(What is being asked)
In the material below, the required lines run from the one containing "modulus 88 GPa" through the one containing "Ga₀.₈₅Al₀.₁₅ 90 288 -0.04 28.4 76". Copy those lines exactly, ends included, and nothing else.

(Data extract)
Properties predicted by machine learning for materials that may not exist (not first-principles results):

## CaMgSi (P-62m)
ML-r²SCAN results
Young's modulus (Y): 112 GPa

## AgGa5Se8 (F-43m)
ML-r2SCAN+rVV10 results
Young's modulus (Y): 54 GPa

## Al4Si3O12 (Pnma)
ML-r²SCAN results
Young's modulus (Y): 230 GPa

## KSc4O2N3 (R-3m)
ML-r2SCAN+rVV10 results
Young's modulus (Y): 242 GPa

## Ta5Be2Cr3Au6 (Pmm2)
ML-r²SCAN results
Young's modulus (Y): 190 GPa

## RbLuCaTe3 (Cmcm)
ML-r2SCAN+U results
Young's modulus (Y): 39.2 GPa

## Th4Co7Ge6 (Im-3m)
ML-r²SCAN results
Young's modulus (Y): 174 GPa

## O4SnBi2Te (I-4m2)
ML-r2SCAN+rVV10 results
Young's modulus (Y): 111 GPa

tetragonal GeO2 (110) with a body-centered cubic Ag3PO4 (110) overlayer by ML-r2SCAN+rVV10 with HSE06 band edges => valence offset (film less substrate) 2.06 eV
orthorhombic intermetallic W2OsBe2 in #58 by ML-DFT-r2SCAN => plasma frequency 3.28 eV
hexagonal intermetallic SrCdSn(10-10) surface in #189 by ML-DFT-r2SCAN => work function 2.83 eV
Hf (0001)/AlF3 (11−20) stack by ML-r2SCAN+rVV10 with HSE06 band edges => electron barrier 2.99 eV
orthorhombic ZnInSbTe in #29 by ML-r2SCAN+rVV10 => estimated band gap 0.87 eV
Na4UO5 in I4/m, (001) surface, from the bulk band edges by ML-DFT-HSE06 => ionization potential 5.07 eV
a-Al2O3–La2O3–SiO2–Ta2O5 (40.4 mol% Al2O3, 28.9 mol% La2O3, 24.6 mol% SiO2, 6.1 mol% Ta2O5) by an ML model of a learned potential => density 4.59 g/cm³
kesterite-type Cu2ZnSnS4 (100) covered by cubic LaSe (100) by ML-r2SCAN+rVV10 (remark: this method failed a lab check) => work of separation 1.68 J/m²
monoclinic CdZn3Sb2N6(001) surface in #4 by ML-r2SCAN+rVV10 => ionization potential 5.53 eV
Mg2(CO3)(S2O3) in Pnma by ML-DFT-HSE06 => estimated band gap 5.59 eV
hexagonal hafnium scandium nickel germanide Hf3Sc3Ni8Ge4 in #189 by ML-PBEsol + SOC => resistivity at 300 K 72 μΩ cm
SrTiO3–Bi0.5La0.5GaO3 heterointerface grown on KTa0.25Nb0.75O3(001) by an ML model of a dielectric-dependent hybrid + SOC (remark: this method failed a lab check) => electron barrier from the first layer into the second 1.09 eV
{"formula": "tetragonal YVO4", "sg": "I4_1/amd", "case": "Y vacancy diffusion, ion charge: 3, path: the easiest", "xc": "ML-r2SCAN on a learned potential's paths", "migration energy barrier [eV]": 2.4}
{"formula": "PbS", "sg": "Fm-3m", "case": "Pb migration by the interstitial mechanism, charge: 2, path: the easiest", "xc": "ML-HSE06 on a learned potential's paths", "migration energy barrier [eV]": 0.7}
{"formula": "MgV2O3", "sg": "P-3m1", "case": "Mg migration by the vacancy mechanism, charge: 3, path: the easiest", "xc": "ML-r2SCAN+U on a learned potential's paths", "migration energy barrier [eV]": 1.7}
{"formula": "monoclinic NaGaGe2O6", "sg": "C2/c", "case": "Ge vacancy diffusion, ion charge: 2, path: the easiest", "xc": "ML-r2SCAN on a learned potential's paths", "migration energy barrier [eV]": 1.4}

{"formula": "Zr–Al–Si–O glass (22.1 at.% Zr, 7.6 at.% Al, 4.8 at.% Si and 65.4 at.% O)", "xc": "ML-r²SCAN", "remark": "a learned potential made the glass", "ε_s": 16.9}
{"formula": "a-SiO₂/BiO_x/a-HfO₂", "xc": "ML-r²SCAN", "remark": "a learned potential made the glass; this method failed a lab check; the HfO2 is largely crystalline", "shift in threshold voltage [V]": -0.719}
{"formula": "Cs₄MoO₄", "sg": "C2/m, #12", "xc": "ML-HSE", "high-frequency dielectric constant": 3.45}
{"formula": "Pt host with W solute at T = 600 K", "xc": "ML-r²SCAN", "intergranular segregation free energy [eV]": -0.03}
{"formula": "amorphous Si30Sb14As10Se46", "xc": "ML-r2SCAN with HSE06's shift", "remark": "a learned potential made the glass; this method failed a lab check", "predicted E_Tauc [eV]": 1.48}
{"formula": "Cs₂CrO₄ (caesium chromate)", "sg": "Fd3̄m, #227", "xc": "ML-r²SCAN", "K_0 [GPa]": 34.0}
{"formula": "CdGa₃₉N₄₀", "sg": "I4̄, #82", "xc": "ML-r²SCAN", "K_0 [GPa]": 194}
{"formula": "ordered Ga₀.₇₅In₀.₂₅As", "sg": "P4̄3m, #215", "case": "Sn_As, at the allowed chemical potentials that minimize its formation energy", "xc": "ML-r2SCAN with HSE06 band edges", "remark": "further charges may be stable", "defect formation enthalpy with the Fermi energy at midgap [eV]": 0.88}
{"formula": "AlInP₂(100) [P4̄m2] [zincblende (110)]/AgScSe₂(101̄0) [P3̄m1]", "xc": "ML-r2SCAN+rVV10 with HSE06 band edges", "ΔE_v (AlInP₂ relative to AgScSe₂) [eV]": -0.49}
{"formula": "AlBe₉NbOs₃V₂", "sg": "Pm, #6", "xc": "ML-r²SCAN", "predicted bandgap energy [eV]": 0.00}
{"formula": "Ag₃BaO₁₀V₃", "sg": "P31m, #157", "case": "O vacancy hopping, ion charge: -2, path: the easiest", "xc": "ML-HSE06 on a learned potential's paths", "migration barrier [eV]": 0.44}
{"formula": "Al₄As₁₀In₇P(010)", "sg": "Pmn2₁, #31", "case": "from the bulk band edges", "xc": "ML-HSE", "E_vac − E_VBM [eV]": 5.30}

BaHf0.5Ti0.5O3/La0.5Y0.5ScO3 heterostructure grown on PbSnO3(001)
functional: an ML model of a dielectric-dependent hybrid+SOC
remark: this method failed a lab check
hole barrier from the first layer into the second: -0.01 eV

SrSnO3/NaNb0.5Sb0.5O3 heterostructure grown on SrTiO3(001)
functional: an ML model of a dielectric-dependent hybrid+SOC
remark: this method failed a lab check
hole barrier from the first layer into the second: -0.14 eV

SrSnO3/AgTaO3 heterostructure grown on PbHf0.75Ti0.25O3(001)
functional: an ML model of a dielectric-dependent hybrid+SOC
remark: this method failed a lab check
hole barrier from the first layer into the second: -1.13 eV

Sr0.5Pb0.5SnO3/NaNbO3 on CaHfO3(001)
functional: an ML model of a dielectric-dependent hybrid+SOC
remark: this method failed a lab check
hole barrier from the first layer into the second: 0.45 eV

β-Al0.75In0.25GaO3/β-AlGaO3 heterostructure grown on β-Al0.5Ga1.5O3(001)
functional: an ML model of a dielectric-dependent hybrid+SOC
remark: this method failed a lab check
hole barrier from the first layer into the second: 0.11 eV

β-In0.25Ga1.75O3/β-Al1.25In0.25Ga0.5O3 heterostructure grown on β-Al0.25Ga1.75O3(001)
functional: an ML model of a dielectric-dependent hybrid+SOC
remark: this method failed a lab check
hole barrier from the first layer into the second: 0.24 eV

SrSnO3/Pr0.5Bi0.5Al0.25Sc0.75O3 on BiSc0.25In0.75O3(001)
functional: an ML model of a dielectric-dependent hybrid+SOC
remark: this method failed a lab check
hole barrier from the first layer into the second: -1.26 eV

SrSnO3/LaYO3 heterostructure grown on SrHfO3(001)
functional: an ML model of a dielectric-dependent hybrid+SOC
remark: this method failed a lab check
hole barrier from the first layer into the second: -0.60 eV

Properties predicted by machine learning for known or invented materials.

When tetragonal Ca4Zn3Sn (P4/mmm) is calculated with ML-r²SCAN, the real part of the dielectric constant at a wavelength of 633 nm is -5.6.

an ML model of the study of a defect (r2SCAN+rVV10, against HSE06's band edges) predicts that Al_{Sn} in MgZnSn₂As₄ (magnesium zinc tin arsenide) [I-4, #82] (remark: further charges may be stable) has a defect formation enthalpy at mid-gap E_F under the growth conditions most favourable to the defect of 0.38 eV.
an ML model of the study of adsorption in HSE06+D4 (starting from r2SCAN's structures) gives the (104) facet of CuCo₃Si₄ (copper cobalt silicide) [P4/mmm, #123] a ΔE_H* (HSE06+D4) of -0.49 eV.
ML-r²SCAN gives the (110) facet of intermetallic Cu₂ZrAl [Fm-3m, #225] a r²SCAN ΔE_ads(H) of -0.93 eV.
ML-r²SCAN predicts that Li₁₆LaHo₁₂Sc₃Te₃₂ [P3m1, #156] has an ion-clamped dielectric constant (r²SCAN) of 7.00.
ML-HSE predicts that CsInI₂Br₈ [C2/c, #15] has an ε_inf of 4.02.
ML-r²SCAN gives the (001) facet of Y₂CuO₄ (yttrium copper oxide) [Cmce, #64] (from the bulk band edges) an E_vac − E_VBM of 5.45 eV.
ML-r²SCAN gives MgCo3Ru3InAl4 [Pmmm] a shear modulus μ of 103 GPa.
ML-HSE predicts that the (010) facet of Ba₂GeSe₂S₂ [Ama2, #40] (from the bulk band edges) has an E_vac − E_VBM of 4.72 eV.
ML-r²SCAN predicts that glassy Zn₀.₇₁Ga₀.₂₄In₀.₀₅O₁.₁₄₅ (remark: a learned potential made the glass) has a zero-frequency dielectric constant of 12.3.
ML-r²SCAN predicts that intermetallic V₅W₄Ru [P4/mmm, #123] has a formation energy of -0.16 eV per atom.
ML-HSE gives pyrite-type SiN₂ an ε_inf of 5.02.
ML-r²SCAN gives yttrium phosphate (YPO₄) [Pnc2, #30] a bulk elastic modulus of 119 GPa.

Machine-learning estimates for real and hypothetical materials (not first-principles results).

formula; symmetry; functional; permittivity at 633 nm (ε2)
Zn7Cu5Ca; Imm2; ML-r2SCAN meta-GGA; 12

Crystal, Space group, System, Theory, Remark, Result
C₆H₈FeN₁₀O₂S₂, "C2/c, #15", "neutral Fe-site vacancy, Fe-rich regime", ML-r2SCAN, -, ΔEf 2.2 eV
Ca₄RuSn, "C2/c, #15", -, ML-r2SCAN, -, E_form -0.3 eV/atom
"amorphous silicon magnesium oxynitride (Mg/(Si+Mg) = 0.21, N/(N+O) = 0.12)", -, -, ML-HSE06, a learned potential made the glass, estimated E_gap (incl. tail states) 4.9 eV
Sc₄Ga₈AgP₃, "Immm, #71", -, ML-r2SCAN, -, bulk elastic modulus 88 GPa
CoAl₄, "Cm, #8", "neutral Co-site vacancy, Co-rich regime", ML-r2SCAN, -, ΔEf 2.0 eV
MgTe, F-43m, "Mg migration by the interstitial mechanism, charge: 2, path: the easiest", ML-HSE06 on a learned potential's paths, -, migration energy barrier 0.7 eV
Y2Au on CdZnTe2(001), -, -, ML-r2SCAN with HSE06 band edges, this method failed a lab check, barrier height ΦBn 0.2 eV
ZrNi on ZnS(110), -, -, ML-r2SCAN, -, energy per unit interface area -0.4 J m⁻²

Estimates, from a fitted model

# ML-estimated C_11 [gigapascals]; ML-estimated Debye temperature θ_D [K]; ML-estimated formation enthalpy [eV/at.]; ML-estimated shear modulus G [gigapascals]; ML-estimated Young's modulus [GPa]
TlICl2 (space group R-3m) 17 106 -0.69 5.6 15.1
W₃Sb₆.₈Se₀.₂ 190 265 0.03 60 151
La7Fe10 78 194 -0.02 18.1 49.7
Ti(WO₄)₂ 150 336 -2.46 33.2 90
Na₀.₇₅Li₀.₂₅BrO₃ 56 304 -0.71 17.0 42.0
CsAl₂I₇ 13 94.4 -1.06 4.08 10.5
Ti₀.₁₄V₀.₈₆ 200 383 -0.04 43.4 110
Cu₀.₇Ni₀.₃O 280 403 -0.93 52 137
Ag₇Tl 110 193 0.01 24.8 71
Mg₂Zn (space group P6̄2m, hexagonal) 80 353 -0.09 24.9 69
La0.95Mo0.05AlO3 340 573 -3.67 108 271
Fe₀.₇₈Ni₀.₂₂ (space group Fm3̄m, cubic) 160 398 0.00 60 158
Zr(WS4)2 54 210 -0.76 14.8 37.4
Ga₄V₃Co (space group P4/mmm, tetragonal) 230 429 -0.33 80 199
Al₀.₄₇Sc₀.₅₃N 330 791 -1.84 120 308
Mn₃Al₂Si₂.₈₅Ge₀.₁₅O₁₂ 310 713 -2.94 96 232
NbAsPd 240 278 -0.57 55 153
K₂Mg₄Br₃F₇ 90 343 -3.14 24.9 63
MgH₁.₉₄F₀.₀₆ 90 704 -0.32 33.8 83
Li₂CeAs₂ 110 305 -1.12 34.6 84
vanadium digermanide (VGe₂) 260 492 -0.17 107 252
TiB₁.₄₇₇₅Fe₀.₄₉₂₅ 450 820 -0.87 173 420
Ga₀.₈₅Al₀.₁₅ 90 288 -0.04 28.4 76
ZnMoF₂ 150 319 -1.67 35.3 91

(Exercise solution)
Sc₄Ga₈AgP₃, "Immm, #71", -, ML-r2SCAN, -, bulk elastic modulus 88 GPa
CoAl₄, "Cm, #8", "neutral Co-site vacancy, Co-rich regime", ML-r2SCAN, -, ΔEf 2.0 eV
MgTe, F-43m, "Mg migration by the interstitial mechanism, charge: 2, path: the easiest", ML-HSE06 on a learned potential's paths, -, migration energy barrier 0.7 eV
Y2Au on CdZnTe2(001), -, -, ML-r2SCAN with HSE06 band edges, this method failed a lab check, barrier height ΦBn 0.2 eV
ZrNi on ZnS(110), -, -, ML-r2SCAN, -, energy per unit interface area -0.4 J m⁻²

Estimates, from a fitted model

# ML-estimated C_11 [gigapascals]; ML-estimated Debye temperature θ_D [K]; ML-estimated formation enthalpy [eV/at.]; ML-estimated shear modulus G [gigapascals]; ML-estimated Young's modulus [GPa]
TlICl2 (space group R-3m) 17 106 -0.69 5.6 15.1
W₃Sb₆.₈Se₀.₂ 190 265 0.03 60 151
La7Fe10 78 194 -0.02 18.1 49.7
Ti(WO₄)₂ 150 336 -2.46 33.2 90
Na₀.₇₅Li₀.₂₅BrO₃ 56 304 -0.71 17.0 42.0
CsAl₂I₇ 13 94.4 -1.06 4.08 10.5
Ti₀.₁₄V₀.₈₆ 200 383 -0.04 43.4 110
Cu₀.₇Ni₀.₃O 280 403 -0.93 52 137
Ag₇Tl 110 193 0.01 24.8 71
Mg₂Zn (space group P6̄2m, hexagonal) 80 353 -0.09 24.9 69
La0.95Mo0.05AlO3 340 573 -3.67 108 271
Fe₀.₇₈Ni₀.₂₂ (space group Fm3̄m, cubic) 160 398 0.00 60 158
Zr(WS4)2 54 210 -0.76 14.8 37.4
Ga₄V₃Co (space group P4/mmm, tetragonal) 230 429 -0.33 80 199
Al₀.₄₇Sc₀.₅₃N 330 791 -1.84 120 308
Mn₃Al₂Si₂.₈₅Ge₀.₁₅O₁₂ 310 713 -2.94 96 232
NbAsPd 240 278 -0.57 55 153
K₂Mg₄Br₃F₇ 90 343 -3.14 24.9 63
MgH₁.₉₄F₀.₀₆ 90 704 -0.32 33.8 83
Li₂CeAs₂ 110 305 -1.12 34.6 84
vanadium digermanide (VGe₂) 260 492 -0.17 107 252
TiB₁.₄₇₇₅Fe₀.₄₉₂₅ 450 820 -0.87 173 420
Ga₀.₈₅Al₀.₁₅ 90 288 -0.04 28.4 76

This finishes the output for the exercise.